Required work
Starting at the line that contains "LDA | -0.54 |" in the listing below, write out every line word for word until you have written the line that contains "r2SCAN+U | -2.33 |".

Extracted information
Simulation summary

| Compound | Space group | Functional | Formation energy per atom [eV atom⁻¹] |
|---|---|---|---|
| MnAs2O4 | P21 | r2SCAN+U | -1.59 |
| KLi2WO3F3 | P2_1/m, No. 11 | r2SCAN+rVV10 | -2.80 |
| BiRhTe | Pca2_1, No. 29 | PBE | -0.35 |
| CrCoRu2P2 | Pmn2_1, No. 31 | LDA | -0.54 |
| Cs2Zn3N2S | P-1, No. 2 | r2SCAN | -0.42 |
| Mn3Co8Si5 | Pm-3m, No. 221 | r2SCAN | -0.48 |
| ZrIrP | Imm2, No. 44 | r2SCAN | -1.25 |
| fcc iodine | - | PBE | 0.48 |
| Rb3K5Be8O12 | P1, No. 1 | r2SCAN+rVV10 | -2.33 |
| KVOF3 | Cm, No. 8 | r2SCAN+rVV10 | -3.08 |
| MnVO3 | I4_1/amd, No. 141 | r2SCAN+U | -2.33 |
| V3Cr2B12 | R-3m, No. 166 | r2SCAN | -0.51 |
| actinium tribromide (AcBr3) | P6_3/m, No. 176 | r2SCAN+rVV10 | -2.39 |
| LaAl2Ge2 | I4/mmm, No. 139 | r2SCAN | -0.45 |
| CdAlGeN3 | Cc, No. 9 | r2SCAN | -0.62 |
| ZnSc2S4 thiospinel | - | HSEsol | -1.84 |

Response area
| CrCoRu2P2 | Pmn2_1, No. 31 | LDA | -0.54 |
| Cs2Zn3N2S | P-1, No. 2 | r2SCAN | -0.42 |
| Mn3Co8Si5 | Pm-3m, No. 221 | r2SCAN | -0.48 |
| ZrIrP | Imm2, No. 44 | r2SCAN | -1.25 |
| fcc iodine | - | PBE | 0.48 |
| Rb3K5Be8O12 | P1, No. 1 | r2SCAN+rVV10 | -2.33 |
| KVOF3 | Cm, No. 8 | r2SCAN+rVV10 | -3.08 |
| MnVO3 | I4_1/amd, No. 141 | r2SCAN+U | -2.33 |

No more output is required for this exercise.